Your answer should be a faithful copy of the entire listing.

╭─ Material shown

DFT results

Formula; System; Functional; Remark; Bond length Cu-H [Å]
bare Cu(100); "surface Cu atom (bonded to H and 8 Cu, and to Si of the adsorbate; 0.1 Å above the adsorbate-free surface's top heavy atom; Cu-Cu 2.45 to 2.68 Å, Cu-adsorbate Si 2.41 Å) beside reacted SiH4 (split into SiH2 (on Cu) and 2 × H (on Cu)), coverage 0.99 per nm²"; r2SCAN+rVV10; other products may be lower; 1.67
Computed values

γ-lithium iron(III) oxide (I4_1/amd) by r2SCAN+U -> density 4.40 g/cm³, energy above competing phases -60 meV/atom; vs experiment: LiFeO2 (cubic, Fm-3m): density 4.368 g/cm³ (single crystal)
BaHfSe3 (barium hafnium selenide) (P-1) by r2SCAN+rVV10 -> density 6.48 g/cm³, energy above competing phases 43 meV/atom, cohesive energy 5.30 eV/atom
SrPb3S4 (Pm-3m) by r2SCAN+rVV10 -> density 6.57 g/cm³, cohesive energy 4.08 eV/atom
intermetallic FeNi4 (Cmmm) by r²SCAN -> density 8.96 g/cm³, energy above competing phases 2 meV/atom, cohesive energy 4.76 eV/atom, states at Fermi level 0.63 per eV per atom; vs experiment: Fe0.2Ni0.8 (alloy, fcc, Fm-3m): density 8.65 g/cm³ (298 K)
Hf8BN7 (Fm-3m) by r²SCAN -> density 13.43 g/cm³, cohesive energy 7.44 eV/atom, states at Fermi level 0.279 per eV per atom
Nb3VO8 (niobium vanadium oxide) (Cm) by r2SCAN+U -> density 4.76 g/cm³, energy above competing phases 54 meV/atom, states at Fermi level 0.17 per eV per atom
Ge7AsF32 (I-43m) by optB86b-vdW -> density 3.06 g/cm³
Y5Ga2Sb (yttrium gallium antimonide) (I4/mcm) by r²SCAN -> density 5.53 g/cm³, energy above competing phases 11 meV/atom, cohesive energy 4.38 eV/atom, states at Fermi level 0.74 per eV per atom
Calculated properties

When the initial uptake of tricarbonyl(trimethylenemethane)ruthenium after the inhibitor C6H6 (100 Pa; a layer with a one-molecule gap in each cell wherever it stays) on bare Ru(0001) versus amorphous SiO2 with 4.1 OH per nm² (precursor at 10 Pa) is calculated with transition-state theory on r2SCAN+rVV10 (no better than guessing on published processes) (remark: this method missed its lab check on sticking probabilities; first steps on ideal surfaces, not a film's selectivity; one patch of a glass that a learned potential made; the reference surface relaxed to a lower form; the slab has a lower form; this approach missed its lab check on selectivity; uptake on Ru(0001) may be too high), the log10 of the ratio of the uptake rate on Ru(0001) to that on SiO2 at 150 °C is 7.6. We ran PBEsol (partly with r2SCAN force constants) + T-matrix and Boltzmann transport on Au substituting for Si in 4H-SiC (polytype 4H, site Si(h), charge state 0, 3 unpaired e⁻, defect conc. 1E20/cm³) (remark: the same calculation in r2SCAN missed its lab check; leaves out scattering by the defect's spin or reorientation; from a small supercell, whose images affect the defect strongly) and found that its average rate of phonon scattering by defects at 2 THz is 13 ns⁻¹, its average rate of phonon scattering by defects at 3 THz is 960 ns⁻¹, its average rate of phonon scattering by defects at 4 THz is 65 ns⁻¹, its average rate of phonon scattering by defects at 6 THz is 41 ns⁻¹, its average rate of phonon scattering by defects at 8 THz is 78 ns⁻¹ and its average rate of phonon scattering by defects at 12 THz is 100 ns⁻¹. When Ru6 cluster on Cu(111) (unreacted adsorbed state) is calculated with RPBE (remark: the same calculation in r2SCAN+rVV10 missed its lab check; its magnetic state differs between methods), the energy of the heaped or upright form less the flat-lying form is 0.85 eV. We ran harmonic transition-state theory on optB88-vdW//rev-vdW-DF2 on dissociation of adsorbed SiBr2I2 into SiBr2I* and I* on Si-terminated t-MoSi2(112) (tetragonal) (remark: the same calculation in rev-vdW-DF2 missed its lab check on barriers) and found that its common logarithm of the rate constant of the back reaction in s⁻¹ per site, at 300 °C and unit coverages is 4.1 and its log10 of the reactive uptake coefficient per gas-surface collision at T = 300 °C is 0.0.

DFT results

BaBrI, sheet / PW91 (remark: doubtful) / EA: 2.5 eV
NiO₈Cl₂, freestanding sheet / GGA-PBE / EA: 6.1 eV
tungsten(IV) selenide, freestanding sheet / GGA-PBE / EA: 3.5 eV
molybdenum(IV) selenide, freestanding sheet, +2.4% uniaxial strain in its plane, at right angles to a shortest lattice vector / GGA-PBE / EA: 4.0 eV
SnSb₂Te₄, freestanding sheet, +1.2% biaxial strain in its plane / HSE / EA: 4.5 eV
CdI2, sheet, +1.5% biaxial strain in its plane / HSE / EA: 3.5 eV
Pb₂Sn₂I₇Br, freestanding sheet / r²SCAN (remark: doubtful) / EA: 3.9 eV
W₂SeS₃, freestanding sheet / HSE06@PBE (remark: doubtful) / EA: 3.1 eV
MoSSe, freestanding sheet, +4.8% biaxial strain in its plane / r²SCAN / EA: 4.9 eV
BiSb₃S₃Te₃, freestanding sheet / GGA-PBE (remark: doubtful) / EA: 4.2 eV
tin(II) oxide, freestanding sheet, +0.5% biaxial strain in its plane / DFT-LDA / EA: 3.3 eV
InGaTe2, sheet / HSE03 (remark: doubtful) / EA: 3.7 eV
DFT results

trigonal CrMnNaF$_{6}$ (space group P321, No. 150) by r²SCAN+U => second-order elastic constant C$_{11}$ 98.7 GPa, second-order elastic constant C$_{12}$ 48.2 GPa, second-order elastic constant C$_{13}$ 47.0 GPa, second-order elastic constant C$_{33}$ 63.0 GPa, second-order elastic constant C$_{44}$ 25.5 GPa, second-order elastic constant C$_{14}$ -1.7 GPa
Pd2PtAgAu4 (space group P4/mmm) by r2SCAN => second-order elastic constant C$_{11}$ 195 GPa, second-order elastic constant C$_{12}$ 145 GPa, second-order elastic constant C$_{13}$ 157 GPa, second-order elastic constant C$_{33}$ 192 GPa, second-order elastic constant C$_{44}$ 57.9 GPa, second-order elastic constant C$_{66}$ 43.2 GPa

╰─

Solution
DFT results

Formula; System; Functional; Remark; Bond length Cu-H [Å]
bare Cu(100); "surface Cu atom (bonded to H and 8 Cu, and to Si of the adsorbate; 0.1 Å above the adsorbate-free surface's top heavy atom; Cu-Cu 2.45 to 2.68 Å, Cu-adsorbate Si 2.41 Å) beside reacted SiH4 (split into SiH2 (on Cu) and 2 × H (on Cu)), coverage 0.99 per nm²"; r2SCAN+rVV10; other products may be lower; 1.67
Computed values

γ-lithium iron(III) oxide (I4_1/amd) by r2SCAN+U -> density 4.40 g/cm³, energy above competing phases -60 meV/atom; vs experiment: LiFeO2 (cubic, Fm-3m): density 4.368 g/cm³ (single crystal)
BaHfSe3 (barium hafnium selenide) (P-1) by r2SCAN+rVV10 -> density 6.48 g/cm³, energy above competing phases 43 meV/atom, cohesive energy 5.30 eV/atom
SrPb3S4 (Pm-3m) by r2SCAN+rVV10 -> density 6.57 g/cm³, cohesive energy 4.08 eV/atom
intermetallic FeNi4 (Cmmm) by r²SCAN -> density 8.96 g/cm³, energy above competing phases 2 meV/atom, cohesive energy 4.76 eV/atom, states at Fermi level 0.63 per eV per atom; vs experiment: Fe0.2Ni0.8 (alloy, fcc, Fm-3m): density 8.65 g/cm³ (298 K)
Hf8BN7 (Fm-3m) by r²SCAN -> density 13.43 g/cm³, cohesive energy 7.44 eV/atom, states at Fermi level 0.279 per eV per atom
Nb3VO8 (niobium vanadium oxide) (Cm) by r2SCAN+U -> density 4.76 g/cm³, energy above competing phases 54 meV/atom, states at Fermi level 0.17 per eV per atom
Ge7AsF32 (I-43m) by optB86b-vdW -> density 3.06 g/cm³
Y5Ga2Sb (yttrium gallium antimonide) (I4/mcm) by r²SCAN -> density 5.53 g/cm³, energy above competing phases 11 meV/atom, cohesive energy 4.38 eV/atom, states at Fermi level 0.74 per eV per atom
Calculated properties

When the initial uptake of tricarbonyl(trimethylenemethane)ruthenium after the inhibitor C6H6 (100 Pa; a layer with a one-molecule gap in each cell wherever it stays) on bare Ru(0001) versus amorphous SiO2 with 4.1 OH per nm² (precursor at 10 Pa) is calculated with transition-state theory on r2SCAN+rVV10 (no better than guessing on published processes) (remark: this method missed its lab check on sticking probabilities; first steps on ideal surfaces, not a film's selectivity; one patch of a glass that a learned potential made; the reference surface relaxed to a lower form; the slab has a lower form; this approach missed its lab check on selectivity; uptake on Ru(0001) may be too high), the log10 of the ratio of the uptake rate on Ru(0001) to that on SiO2 at 150 °C is 7.6. We ran PBEsol (partly with r2SCAN force constants) + T-matrix and Boltzmann transport on Au substituting for Si in 4H-SiC (polytype 4H, site Si(h), charge state 0, 3 unpaired e⁻, defect conc. 1E20/cm³) (remark: the same calculation in r2SCAN missed its lab check; leaves out scattering by the defect's spin or reorientation; from a small supercell, whose images affect the defect strongly) and found that its average rate of phonon scattering by defects at 2 THz is 13 ns⁻¹, its average rate of phonon scattering by defects at 3 THz is 960 ns⁻¹, its average rate of phonon scattering by defects at 4 THz is 65 ns⁻¹, its average rate of phonon scattering by defects at 6 THz is 41 ns⁻¹, its average rate of phonon scattering by defects at 8 THz is 78 ns⁻¹ and its average rate of phonon scattering by defects at 12 THz is 100 ns⁻¹. When Ru6 cluster on Cu(111) (unreacted adsorbed state) is calculated with RPBE (remark: the same calculation in r2SCAN+rVV10 missed its lab check; its magnetic state differs between methods), the energy of the heaped or upright form less the flat-lying form is 0.85 eV. We ran harmonic transition-state theory on optB88-vdW//rev-vdW-DF2 on dissociation of adsorbed SiBr2I2 into SiBr2I* and I* on Si-terminated t-MoSi2(112) (tetragonal) (remark: the same calculation in rev-vdW-DF2 missed its lab check on barriers) and found that its common logarithm of the rate constant of the back reaction in s⁻¹ per site, at 300 °C and unit coverages is 4.1 and its log10 of the reactive uptake coefficient per gas-surface collision at T = 300 °C is 0.0.

DFT results

BaBrI, sheet / PW91 (remark: doubtful) / EA: 2.5 eV
NiO₈Cl₂, freestanding sheet / GGA-PBE / EA: 6.1 eV
tungsten(IV) selenide, freestanding sheet / GGA-PBE / EA: 3.5 eV
molybdenum(IV) selenide, freestanding sheet, +2.4% uniaxial strain in its plane, at right angles to a shortest lattice vector / GGA-PBE / EA: 4.0 eV
SnSb₂Te₄, freestanding sheet, +1.2% biaxial strain in its plane / HSE / EA: 4.5 eV
CdI2, sheet, +1.5% biaxial strain in its plane / HSE / EA: 3.5 eV
Pb₂Sn₂I₇Br, freestanding sheet / r²SCAN (remark: doubtful) / EA: 3.9 eV
W₂SeS₃, freestanding sheet / HSE06@PBE (remark: doubtful) / EA: 3.1 eV
MoSSe, freestanding sheet, +4.8% biaxial strain in its plane / r²SCAN / EA: 4.9 eV
BiSb₃S₃Te₃, freestanding sheet / GGA-PBE (remark: doubtful) / EA: 4.2 eV
tin(II) oxide, freestanding sheet, +0.5% biaxial strain in its plane / DFT-LDA / EA: 3.3 eV
InGaTe2, sheet / HSE03 (remark: doubtful) / EA: 3.7 eV
DFT results

trigonal CrMnNaF$_{6}$ (space group P321, No. 150) by r²SCAN+U => second-order elastic constant C$_{11}$ 98.7 GPa, second-order elastic constant C$_{12}$ 48.2 GPa, second-order elastic constant C$_{13}$ 47.0 GPa, second-order elastic constant C$_{33}$ 63.0 GPa, second-order elastic constant C$_{44}$ 25.5 GPa, second-order elastic constant C$_{14}$ -1.7 GPa
Pd2PtAgAu4 (space group P4/mmm) by r2SCAN => second-order elastic constant C$_{11}$ 195 GPa, second-order elastic constant C$_{12}$ 145 GPa, second-order elastic constant C$_{13}$ 157 GPa, second-order elastic constant C$_{33}$ 192 GPa, second-order elastic constant C$_{44}$ 57.9 GPa, second-order elastic constant C$_{66}$ 43.2 GPa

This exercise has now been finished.